* **TASK TO CARRY OUT**
The line with "zero) -2.05 eV", the line with "zero) -1.13 eV", and all lines between them in the material below: return these exactly, and no others.
──────── EXERCISE MATERIALS ────────
Calculated properties

Crystal	Space group	Method	Result
KAgYCl5	C2/c	r2SCAN+rVV10	chlorine 3p band centre (filled states only, valence band top at zero) -2.29 eV
RbLaSe2	P63/mmc	r2SCAN+rVV10	selenium 4p band centre (filled states only, valence band top at zero) -0.97 eV
SrCdIn₂Cl₆	P4mm, #99	r2SCAN+rVV10	chlorine 3p band centre (filled states only, valence band top at zero) -1.90 eV
Cs3PbIn3Br8	R-3m	r2SCAN+rVV10	indium 5s band centre (filled states only, valence band top at zero) -2.19 eV; 5p-projected electron count per In site in the occupied bands 0.8; 4p-projected electron count per Br site in the occupied bands 5.5; bromine 4p band centre (filled states only, valence band top at zero) -2.05 eV
La3SI7	P3m1	r2SCAN+rVV10	iodine 5p band centre (filled states only, valence band top at zero) -1.13 eV
AgCrHfS4	Cm	r2SCAN	sulfur 3p band centre (filled states only, valence band top at zero) -3.05 eV
LaCrS₃	Pnma, #62	r2SCAN	sulfur 3p band centre (filled states only, valence band top at zero) -3.10 eV
HgGaSeBr	P3m1, #156	r2SCAN+rVV10	selenium 4p band centre (filled states only, valence band top at zero) -3.47 eV; 4p-projected electron count per Br site in the occupied bands 5.3; bromine 4p band centre (filled states only, valence band top at zero) -2.48 eV
RbKSiSe₃	C2/m, #12	r2SCAN+rVV10	selenium 4p band centre (filled states only, valence band top at zero) -1.62 eV
RbAcHgSe₃	P2₁/m, #11	r2SCAN+rVV10	actinium 5f band centre (filled states only, valence band top at zero) -2.14 eV; 4p-projected electron count per Se site in the occupied bands 4.8; selenium 4p band centre (filled states only, valence band top at zero) -1.44 eV
Na₂ThTe₃	C2/m, #12	r2SCAN+rVV10	tellurium 5p band centre (filled states only, valence band top at zero) -1.25 eV
K₂MnTiS₄	Fddd, #70	r2SCAN+rVV10	sulfur 3p band centre (filled states only, valence band top at zero) -2.60 eV
Tl4TiS4	P21/c	r2SCAN+rVV10	sulfur 3p band centre (filled states only, valence band top at zero) -1.62 eV
CsSn₂Cl₅	I4/mcm, #140	r2SCAN+rVV10	chlorine 3p band centre (filled states only, valence band top at zero) -2.12 eV
Ga2Te2S	Cc	r2SCAN+rVV10	tellurium 5p band centre (filled states only, valence band top at zero) -2.94 eV; 3p-projected electron count per S site in the occupied bands 4.5; sulfur 3p band centre (filled states only, valence band top at zero) -4.21 eV
PbAu₂Cl₈	I422, #97	r2SCAN+rVV10	chlorine 3p band centre (filled states only, valence band top at zero) -1.83 eV
BaLaAgTe₃	P2₁/m, #11	r2SCAN+rVV10	lanthanum 4f band centre (filled states only, valence band top at zero) -1.19 eV; 5s-projected electron count per Te site in the occupied bands 1.8; tellurium 5s band centre (filled states only, valence band top at zero) -10.35 eV; 5p-projected electron count per Te site in the occupied bands 4.9; tellurium 5p band centre (filled states only, valence band top at zero) -1.87 eV
CsLuCoSe₃	Cmcm, #63	r2SCAN+rVV10	cobalt 3d band centre (filled states only, valence band top at zero) -2.49 eV; 4p-projected electron count per Se site in the occupied bands 4.8; selenium 4p band centre (filled states only, valence band top at zero) -2.37 eV
Rb₂InGaBr₆	Fm3̄m, #225	r2SCAN+rVV10	gallium 4s band centre (filled states only, valence band top at zero) -3.59 eV; 4p-projected electron count per Ga site in the occupied bands 1.2; 4p-projected electron count per Br site in the occupied bands 5.5; bromine 4p band centre (filled states only, valence band top at zero) -2.87 eV
LiAgPuCl₆	P3̄1c, #163	r2SCAN+U	chlorine 3p band centre (filled states only, valence band top at zero) -2.21 eV
CsAgThS₃	Cmcm, #63	r2SCAN+rVV10	thorium 5f band centre (filled states only, valence band top at zero) -1.12 eV; 3p-projected electron count per S site in the occupied bands 4.8; sulfur 3p band centre (filled states only, valence band top at zero) -1.81 eV
RbNaTeBr₆	P312, #149	r2SCAN+rVV10	bromine 4p band centre (filled states only, valence band top at zero) -1.22 eV
Rb₃USn₂S₆	C2/m, #12	r2SCAN+rVV10	tin 5s band centre (filled states only, valence band top at zero) -5.07 eV; 5p-projected electron count per Sn site in the occupied bands 1.6; 3p-projected electron count per S site in the occupied bands 4.7; sulfur 3p band centre (filled states only, valence band top at zero) -2.47 eV
Ba₂CeCdSe₅	Cmc2₁, #36	r2SCAN+rVV10	cadmium 4d band centre (filled states only, valence band top at zero) -7.73 eV; 4p-projected electron count per Se site in the occupied bands 5.0; selenium 4p band centre (filled states only, valence band top at zero) -1.47 eV
Mg₂AuInSe₄	I4̄2m, #121	r2SCAN+rVV10	selenium 4p band centre (filled states only, valence band top at zero) -2.61 eV
Cs₂ZnSiS₄	Fddd, #70	r2SCAN+rVV10	sulfur 3p band centre (filled states only, valence band top at zero) -1.83 eV
Ba₂Cu₂PaSe₅	C2/m, #12	r2SCAN+rVV10	protactinium 5f band centre (filled states only, valence band top at zero) -0.99 eV; 4p-projected electron count per Se site in the occupied bands 4.9; selenium 4p band centre (filled states only, valence band top at zero) -3.42 eV
Tl₃Y₂ScS₆	C2/m, #12	r2SCAN+rVV10	sulfur 3p band centre (filled states only, valence band top at zero) -2.71 eV
Tl2OsI2Br4	C2/m	r2SCAN+rVV10	iodine 5p band centre (filled states only, valence band top at zero) -2.43 eV; 4p-projected electron count per Br site in the occupied bands 5.3; bromine 4p band centre (filled states only, valence band top at zero) -2.90 eV
Rb3Ca2PaSe6	C2/m	r2SCAN+rVV10	selenium 4p band centre (filled states only, valence band top at zero) -1.01 eV
Cu3TaSe3S	R3m	r2SCAN	sulfur 3p band centre (filled states only, valence band top at zero) -3.88 eV
hexagonal GaTe	P63/mmc	r2SCAN+rVV10	tellurium 5p band centre (filled states only, valence band top at zero) -3.11 eV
────────
* **ANSWER BOX**
Cs3PbIn3Br8	R-3m	r2SCAN+rVV10	indium 5s band centre (filled states only, valence band top at zero) -2.19 eV; 5p-projected electron count per In site in the occupied bands 0.8; 4p-projected electron count per Br site in the occupied bands 5.5; bromine 4p band centre (filled states only, valence band top at zero) -2.05 eV
La3SI7	P3m1	r2SCAN+rVV10	iodine 5p band centre (filled states only, valence band top at zero) -1.13 eV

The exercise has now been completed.